For the word "potential", state how many lines of the data include it. Respond with the number only.

◇ ◇ ◇

Compound	System	Theory	Remark	Isotropic ²⁹Si hyperfine coupling a [MHz]	Axial ²⁹Si hyperfine coupling b (A∥ = a + 2b) [MHz]
Si	Y interstitial (Y_i), charge +2, spin 1/2, about C3v symmetry, nucleus: Si with 4 Si at 2.35 to 2.36 Å, 6.11 Å from the atom with the most spin, mean of 6 alike	DD-PBE0 on HSE06 geometries	the isotropic part lacks core polarization	-8.57	-0.43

## VTiNbO₆ [Cm], +1.5% biaxial strain in the (001) plane
DFT-PBE results
volume: 11.9 Å^3/atom

## α-quartz silicon dioxide, +1% biaxial strain in the (0001) plane, other dimensions held
Tersoff (force field) results
strain energy: 1.356 meV/atom
⟨σ_∥⟩ (tension positive): 1.605 GPa

## GdFe12C6 [R-3m]
PBE+U results
cell length a: 9.151 angstrom
lattice constant c: 7.429 angstrom

## NaAgTe [Pnma], at 8 GPa
DFT-PBE results
harmonic average of the effective mass of holes over crystal directions: 0.246 m_0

Simulation summary

LAK on r²SCAN geometries run on InGaZnO4 with an amorphous structure, O atom (bonded to 2 In and 1 Zn; 2.97 Å from the defect) at an O vacancy holding one H (charge +1; as H on metal; the missing O was bonded to 2 In, 1 Ga and 1 Zn; nearest metals In at 2.0 Å, Zn at 2.1 Å, Ga at 2.2 Å, In at 2.8 Å and Zn at 3.2 Å) (remark: such values missed their lab check; a learned potential made the glass) finished: nuclear quadrupole coupling constant C_Q of ¹⁷O = 5.01 MHz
- PbZnSe2 (R3m, No. 160), nanosheet, 1 ML: PBE+D3(BJ) enthalpy of formation -0.29 eV/atom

The (010) facet of orthorhombic titanium gallium nitride (Ti$_2$GaN) (Cmcm, No. 63) was studied in DFT-r2SCAN, where its surface formation energy equals 1.3 J m⁻².

Within DFT-r2SCAN, a (001)-oriented orthorhombic Zr-Re-Zn compound Zr$_6$ReZn$_5$ surface (Cmmm, No. 65) is found to have a surface formation energy of 1.9 J m⁻².

Within DFT-r2SCAN, a (0001)-oriented Ti$_2$NF$_2$ MXene surface is found to have a surface formation energy of 0.0 J m⁻².

Within DFT-r2SCAN, a (001)-oriented tetragonal Ag$_3$SbO$_4$ surface (P4$_1$22, No. 91) is found to have a surface formation energy of 0.7 J m⁻².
First-principles data

r2SCAN+SOC run on Ta3MoZn2C2 (P3m1) finished: mean density of states in a window of roughly ±0.2 eV centred on EF = 0.292 states/eV per atom
PET-OMAD-S (machine-learned potential) run on CaGa2Si2 (P63/mmc) finished: elastic constant C44 = 22.97 GPa, νH = 0.316, speed of sound (longitudinal, polycrystalline) = 4.846 km s⁻¹, isotropic aggregate VS = 2.513 km s⁻¹, Debye characteristic temperature from elastic data = 306.8 K
PBEsol+D3(BJ) run on KRb2CsH4 (P4/mmm) finished: cell volume per atom = 25 Å³/atom
LDA run on tetradymite (Bi2Te2S), -3% uniaxial strain along [11-20] finished: strain energy = 5.365 meV atom⁻¹, σ_uniaxial (tensile > 0) = -1.937 GPa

According to DFT (r2SCAN), AlSbO4 (P2_1/c, monoclinic) has a bulk modulus B0 of 215 GPa.
As measured, SnTi2C (P63/mmc) has a bulk modulus of 152 GPa (MAX phase). At the DFT (PBEsol) level, SnTi2C MAX phase shows a bulk modulus B0 of 149 GPa.
At the DFT (r2SCAN) level, Al7YN8 (Cm, monoclinic) shows a bulk modulus B0 of 188 GPa.
According to DFT (r2SCAN), Al3Zn5Ag3 (P3m1, trigonal) has a bulk modulus B0 of 97 GPa.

Within PET-OMat-S (machine-learned potential), LaSH (space group P63/mmc, No. 194) is found to have a bulk modulus of 78 GPa.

◇ ◇ ◇

→ **WRITTEN SOLUTION**
3